__WORK REQUEST__
The entries follow. Please return all of them exactly.
[SOURCE MATERIAL]
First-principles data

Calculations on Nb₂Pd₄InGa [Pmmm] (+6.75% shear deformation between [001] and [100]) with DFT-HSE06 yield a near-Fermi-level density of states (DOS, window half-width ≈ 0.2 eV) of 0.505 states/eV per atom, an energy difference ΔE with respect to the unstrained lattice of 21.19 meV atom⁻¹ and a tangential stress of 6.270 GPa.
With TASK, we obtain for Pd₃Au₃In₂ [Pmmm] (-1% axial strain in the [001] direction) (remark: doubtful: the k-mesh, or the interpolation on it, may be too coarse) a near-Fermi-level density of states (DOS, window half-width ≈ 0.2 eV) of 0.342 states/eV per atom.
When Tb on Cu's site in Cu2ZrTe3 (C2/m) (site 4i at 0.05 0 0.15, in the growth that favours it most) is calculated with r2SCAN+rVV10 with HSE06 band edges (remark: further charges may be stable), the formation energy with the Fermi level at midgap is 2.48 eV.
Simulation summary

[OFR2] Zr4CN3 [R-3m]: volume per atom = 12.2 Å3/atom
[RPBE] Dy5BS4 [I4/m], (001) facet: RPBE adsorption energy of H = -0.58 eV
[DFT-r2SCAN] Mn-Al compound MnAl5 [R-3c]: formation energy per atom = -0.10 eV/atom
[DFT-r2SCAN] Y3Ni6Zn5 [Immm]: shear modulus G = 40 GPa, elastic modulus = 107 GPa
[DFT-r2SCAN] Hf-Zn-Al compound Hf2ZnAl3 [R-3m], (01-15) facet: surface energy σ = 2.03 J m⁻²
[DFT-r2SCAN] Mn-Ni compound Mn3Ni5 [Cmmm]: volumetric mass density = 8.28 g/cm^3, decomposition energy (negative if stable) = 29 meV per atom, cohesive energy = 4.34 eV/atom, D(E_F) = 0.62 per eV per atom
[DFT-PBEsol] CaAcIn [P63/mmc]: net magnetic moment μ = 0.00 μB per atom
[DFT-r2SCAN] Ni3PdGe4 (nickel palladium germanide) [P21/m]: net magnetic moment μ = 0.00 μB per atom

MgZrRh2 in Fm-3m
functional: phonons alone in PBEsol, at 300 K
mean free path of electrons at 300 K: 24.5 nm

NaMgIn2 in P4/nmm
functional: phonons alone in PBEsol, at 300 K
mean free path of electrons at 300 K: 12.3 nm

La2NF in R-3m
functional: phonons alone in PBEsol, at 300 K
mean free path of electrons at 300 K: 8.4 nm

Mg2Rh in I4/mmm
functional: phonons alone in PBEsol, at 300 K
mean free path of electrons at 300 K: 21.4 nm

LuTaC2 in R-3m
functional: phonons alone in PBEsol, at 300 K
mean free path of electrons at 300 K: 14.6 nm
[/SOURCE MATERIAL]
__ANSWER SPACE__
First-principles data

Calculations on Nb₂Pd₄InGa [Pmmm] (+6.75% shear deformation between [001] and [100]) with DFT-HSE06 yield a near-Fermi-level density of states (DOS, window half-width ≈ 0.2 eV) of 0.505 states/eV per atom, an energy difference ΔE with respect to the unstrained lattice of 21.19 meV atom⁻¹ and a tangential stress of 6.270 GPa.
With TASK, we obtain for Pd₃Au₃In₂ [Pmmm] (-1% axial strain in the [001] direction) (remark: doubtful: the k-mesh, or the interpolation on it, may be too coarse) a near-Fermi-level density of states (DOS, window half-width ≈ 0.2 eV) of 0.342 states/eV per atom.
When Tb on Cu's site in Cu2ZrTe3 (C2/m) (site 4i at 0.05 0 0.15, in the growth that favours it most) is calculated with r2SCAN+rVV10 with HSE06 band edges (remark: further charges may be stable), the formation energy with the Fermi level at midgap is 2.48 eV.
Simulation summary

[OFR2] Zr4CN3 [R-3m]: volume per atom = 12.2 Å3/atom
[RPBE] Dy5BS4 [I4/m], (001) facet: RPBE adsorption energy of H = -0.58 eV
[DFT-r2SCAN] Mn-Al compound MnAl5 [R-3c]: formation energy per atom = -0.10 eV/atom
[DFT-r2SCAN] Y3Ni6Zn5 [Immm]: shear modulus G = 40 GPa, elastic modulus = 107 GPa
[DFT-r2SCAN] Hf-Zn-Al compound Hf2ZnAl3 [R-3m], (01-15) facet: surface energy σ = 2.03 J m⁻²
[DFT-r2SCAN] Mn-Ni compound Mn3Ni5 [Cmmm]: volumetric mass density = 8.28 g/cm^3, decomposition energy (negative if stable) = 29 meV per atom, cohesive energy = 4.34 eV/atom, D(E_F) = 0.62 per eV per atom
[DFT-PBEsol] CaAcIn [P63/mmc]: net magnetic moment μ = 0.00 μB per atom
[DFT-r2SCAN] Ni3PdGe4 (nickel palladium germanide) [P21/m]: net magnetic moment μ = 0.00 μB per atom

MgZrRh2 in Fm-3m
functional: phonons alone in PBEsol, at 300 K
mean free path of electrons at 300 K: 24.5 nm

NaMgIn2 in P4/nmm
functional: phonons alone in PBEsol, at 300 K
mean free path of electrons at 300 K: 12.3 nm

La2NF in R-3m
functional: phonons alone in PBEsol, at 300 K
mean free path of electrons at 300 K: 8.4 nm

Mg2Rh in I4/mmm
functional: phonons alone in PBEsol, at 300 K
mean free path of electrons at 300 K: 21.4 nm

LuTaC2 in R-3m
functional: phonons alone in PBEsol, at 300 K
mean free path of electrons at 300 K: 14.6 nm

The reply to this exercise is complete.